### EXERCISE DIRECTIONS
Only an exact copy of the records below will serve as the answer.

### EXTRACTED RECORDS
Relaxed structures from a DFT study of F on O's site next to F on O's site in SiO2 (P3221)

They can include metastable forms, forms that only their symmetry keeps from distorting, and reference structures, such as a clean host or a free molecule. Many lattices were held, and may come from another functional. Learned potentials proposed many of the starting structures, and made any amorphous part.

A supercell with the defect (2 F, 94 O and 48 Si atoms, charge +1, net moment 1 μB), relaxed in HSE06:
144
Lattice="-12.2981 4.2602 0 -2.4596 -12.7805 0 7.3788 4.2602 10.8321" pbc="T T T"
Si -6.128 -10.546 0.049
Si -3.587 -6.265 0.007
Si -6.024 -1.964 0.005
Si -8.37 -6.228 0.062
O -12.001 -6.119 0.626
O -2.123 -6.023 0.627
O -9.494 -1.742 0.636
O -4.563 -1.73 0.629
O -11.986 2.501 0.633
O -7.098 2.491 0.599
O -4.693 -10.223 0.692
O -6.994 -5.875 0.786
O -9.494 -6.817 1.044
O -9.542 1.698 1.119
O -2.208 -10.993 1.152
O -4.571 -6.774 1.187
O -11.962 -2.489 1.157
O -2.132 -2.519 1.169
O -7.017 -2.45 1.173
O -4.673 1.676 1.17
Si -3.647 -10.735 1.822
Si -10.948 -6.583 1.751
Si -1.122 -6.515 1.793
Si -8.489 -2.262 1.786
Si -3.586 -2.255 1.803
Si -10.981 1.991 1.785
Si -6.131 1.985 1.795
Si -5.986 -6.514 1.896
O -8.95 -3.711 2.332
O -6.594 -7.898 2.441
O -1.64 -7.895 2.443
O -4.128 -3.629 2.448
O -11.408 -7.95 2.462
O -11.5 0.624 2.46
O -6.697 0.637 2.454
O -1.697 0.665 2.468
O -10.833 -5.431 2.872
O 1.412 -1.131 2.921
O -6.024 3.133 2.921
O -3.55 -9.609 2.976
O -1.076 -5.398 2.958
O -8.483 -1.199 3
O -3.537 -1.137 2.963
O -5.887 -5.457 3.099
Si -9.899 -4.285 3.503
Si -7.549 -8.522 3.591
Si -2.581 -8.492 3.608
Si -0.144 -4.259 3.608
Si -7.585 -0.017 3.63
Si -2.626 0.015 3.616
Si -9.95 4.249 3.594
Si -5.003 -4.234 3.66
O -10.805 -3.079 4.069
O -8.493 -7.381 4.223
O 1.423 1.169 4.189
O -3.472 -7.321 4.271
O -5.982 -3.118 4.274
O -1.074 -3.123 4.264
O -8.552 1.085 4.296
O -3.574 1.14 4.264
O -9.019 -4.87 4.719
O -1.655 -9.124 4.774
O 0.767 -4.909 4.781
O -4.029 -4.802 4.822
O -6.61 -0.611 4.768
O -1.696 -0.617 4.772
O -9.105 3.602 4.807
O -4.167 3.641 4.756
Si 1.365 -6.311 5.294
Si -8.529 -6.255 5.382
Si -3.589 -6.219 5.439
Si -6.082 -1.984 5.418
Si -1.191 -2 5.415
Si -8.604 2.212 5.449
Si 1.311 2.249 5.382
Si -3.644 2.268 5.414
O -7.064 -6.045 6.01
O -2.134 -6.003 6.146
O -9.552 -1.781 6.061
O -4.631 -1.722 6.061
O 0.25 -1.73 6.084
O -7.145 2.452 6.078
O -2.187 2.529 6.054
O 2.746 2.485 6.067
O 0.332 -6.998 6.351
O 0.274 1.73 6.504
O -4.609 -6.734 6.572
O -7.084 -2.49 6.576
O -2.195 -2.529 6.565
O 2.677 -2.544 6.615
O -4.648 1.774 6.574
O -7.072 6.069 6.559
Si -1.065 -6.756 7.045
Si -6.087 -6.536 7.194
Si -8.535 -2.257 7.225
Si -3.653 -2.281 7.21
Si -6.104 1.994 7.221
Si -1.166 1.982 7.175
Si 3.775 2.025 7.219
Si 1.247 -2.183 7.254
O -1.626 -7.995 7.846
O -4.218 -3.654 7.835
O -1.703 0.596 7.793
O -4.134 4.855 7.826
O -9.042 -3.634 7.882
O -6.585 0.608 7.88
O 3.305 0.64 7.892
O 0.599 -3.48 8.009
F -0.646 -5.664 8.248
O -6.065 -5.424 8.362
O 3.814 -5.386 8.376
O -3.546 -1.188 8.394
O 1.375 -1.06 8.389
O -6.036 3.126 8.368
O -1.056 3.067 8.371
O 3.816 3.163 8.366
Si 2.314 -8.509 9.035
Si -5.135 -4.283 9.007
Si -2.568 -0.059 8.979
Si -7.525 -0.008 9.033
Si 2.354 0.039 9.044
Si -5.057 4.237 9
Si -0.144 4.216 9.02
Si -0.231 -4.118 9.194
F -1.806 -3.901 9.225
O -1.057 5.406 9.597
O 1.39 -7.335 9.666
O -6.069 -3.152 9.669
O 3.833 -3.133 9.685
O -3.445 1.038 9.748
O 1.417 1.183 9.674
O -5.968 5.381 9.675
O -1.511 -0.759 10
O -4.093 3.574 10.113
O -4.199 -4.917 10.162
O -6.581 -0.636 10.182
O 3.25 -0.628 10.206
O 5.683 3.622 10.195
O 0.806 3.669 10.195
O 0.594 -4.897 10.298
Si -6.097 -2.029 10.826
Si -3.566 2.233 10.826
Si 6.236 2.245 10.828
Si -1.18 6.494 10.792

### RESPONSE AREA
Relaxed structures from a DFT study of F on O's site next to F on O's site in SiO2 (P3221)

They can include metastable forms, forms that only their symmetry keeps from distorting, and reference structures, such as a clean host or a free molecule. Many lattices were held, and may come from another functional. Learned potentials proposed many of the starting structures, and made any amorphous part.

A supercell with the defect (2 F, 94 O and 48 Si atoms, charge +1, net moment 1 μB), relaxed in HSE06:
144
Lattice="-12.2981 4.2602 0 -2.4596 -12.7805 0 7.3788 4.2602 10.8321" pbc="T T T"
Si -6.128 -10.546 0.049
Si -3.587 -6.265 0.007
Si -6.024 -1.964 0.005
Si -8.37 -6.228 0.062
O -12.001 -6.119 0.626
O -2.123 -6.023 0.627
O -9.494 -1.742 0.636
O -4.563 -1.73 0.629
O -11.986 2.501 0.633
O -7.098 2.491 0.599
O -4.693 -10.223 0.692
O -6.994 -5.875 0.786
O -9.494 -6.817 1.044
O -9.542 1.698 1.119
O -2.208 -10.993 1.152
O -4.571 -6.774 1.187
O -11.962 -2.489 1.157
O -2.132 -2.519 1.169
O -7.017 -2.45 1.173
O -4.673 1.676 1.17
Si -3.647 -10.735 1.822
Si -10.948 -6.583 1.751
Si -1.122 -6.515 1.793
Si -8.489 -2.262 1.786
Si -3.586 -2.255 1.803
Si -10.981 1.991 1.785
Si -6.131 1.985 1.795
Si -5.986 -6.514 1.896
O -8.95 -3.711 2.332
O -6.594 -7.898 2.441
O -1.64 -7.895 2.443
O -4.128 -3.629 2.448
O -11.408 -7.95 2.462
O -11.5 0.624 2.46
O -6.697 0.637 2.454
O -1.697 0.665 2.468
O -10.833 -5.431 2.872
O 1.412 -1.131 2.921
O -6.024 3.133 2.921
O -3.55 -9.609 2.976
O -1.076 -5.398 2.958
O -8.483 -1.199 3
O -3.537 -1.137 2.963
O -5.887 -5.457 3.099
Si -9.899 -4.285 3.503
Si -7.549 -8.522 3.591
Si -2.581 -8.492 3.608
Si -0.144 -4.259 3.608
Si -7.585 -0.017 3.63
Si -2.626 0.015 3.616
Si -9.95 4.249 3.594
Si -5.003 -4.234 3.66
O -10.805 -3.079 4.069
O -8.493 -7.381 4.223
O 1.423 1.169 4.189
O -3.472 -7.321 4.271
O -5.982 -3.118 4.274
O -1.074 -3.123 4.264
O -8.552 1.085 4.296
O -3.574 1.14 4.264
O -9.019 -4.87 4.719
O -1.655 -9.124 4.774
O 0.767 -4.909 4.781
O -4.029 -4.802 4.822
O -6.61 -0.611 4.768
O -1.696 -0.617 4.772
O -9.105 3.602 4.807
O -4.167 3.641 4.756
Si 1.365 -6.311 5.294
Si -8.529 -6.255 5.382
Si -3.589 -6.219 5.439
Si -6.082 -1.984 5.418
Si -1.191 -2 5.415
Si -8.604 2.212 5.449
Si 1.311 2.249 5.382
Si -3.644 2.268 5.414
O -7.064 -6.045 6.01
O -2.134 -6.003 6.146
O -9.552 -1.781 6.061
O -4.631 -1.722 6.061
O 0.25 -1.73 6.084
O -7.145 2.452 6.078
O -2.187 2.529 6.054
O 2.746 2.485 6.067
O 0.332 -6.998 6.351
O 0.274 1.73 6.504
O -4.609 -6.734 6.572
O -7.084 -2.49 6.576
O -2.195 -2.529 6.565
O 2.677 -2.544 6.615
O -4.648 1.774 6.574
O -7.072 6.069 6.559
Si -1.065 -6.756 7.045
Si -6.087 -6.536 7.194
Si -8.535 -2.257 7.225
Si -3.653 -2.281 7.21
Si -6.104 1.994 7.221
Si -1.166 1.982 7.175
Si 3.775 2.025 7.219
Si 1.247 -2.183 7.254
O -1.626 -7.995 7.846
O -4.218 -3.654 7.835
O -1.703 0.596 7.793
O -4.134 4.855 7.826
O -9.042 -3.634 7.882
O -6.585 0.608 7.88
O 3.305 0.64 7.892
O 0.599 -3.48 8.009
F -0.646 -5.664 8.248
O -6.065 -5.424 8.362
O 3.814 -5.386 8.376
O -3.546 -1.188 8.394
O 1.375 -1.06 8.389
O -6.036 3.126 8.368
O -1.056 3.067 8.371
O 3.816 3.163 8.366
Si 2.314 -8.509 9.035
Si -5.135 -4.283 9.007
Si -2.568 -0.059 8.979
Si -7.525 -0.008 9.033
Si 2.354 0.039 9.044
Si -5.057 4.237 9
Si -0.144 4.216 9.02
Si -0.231 -4.118 9.194
F -1.806 -3.901 9.225
O -1.057 5.406 9.597
O 1.39 -7.335 9.666
O -6.069 -3.152 9.669
O 3.833 -3.133 9.685
O -3.445 1.038 9.748
O 1.417 1.183 9.674
O -5.968 5.381 9.675
O -1.511 -0.759 10
O -4.093 3.574 10.113
O -4.199 -4.917 10.162
O -6.581 -0.636 10.182
O 3.25 -0.628 10.206
O 5.683 3.622 10.195
O 0.806 3.669 10.195
O 0.594 -4.897 10.298
Si -6.097 -2.029 10.826
Si -3.566 2.233 10.826
Si 6.236 2.245 10.828
Si -1.18 6.494 10.792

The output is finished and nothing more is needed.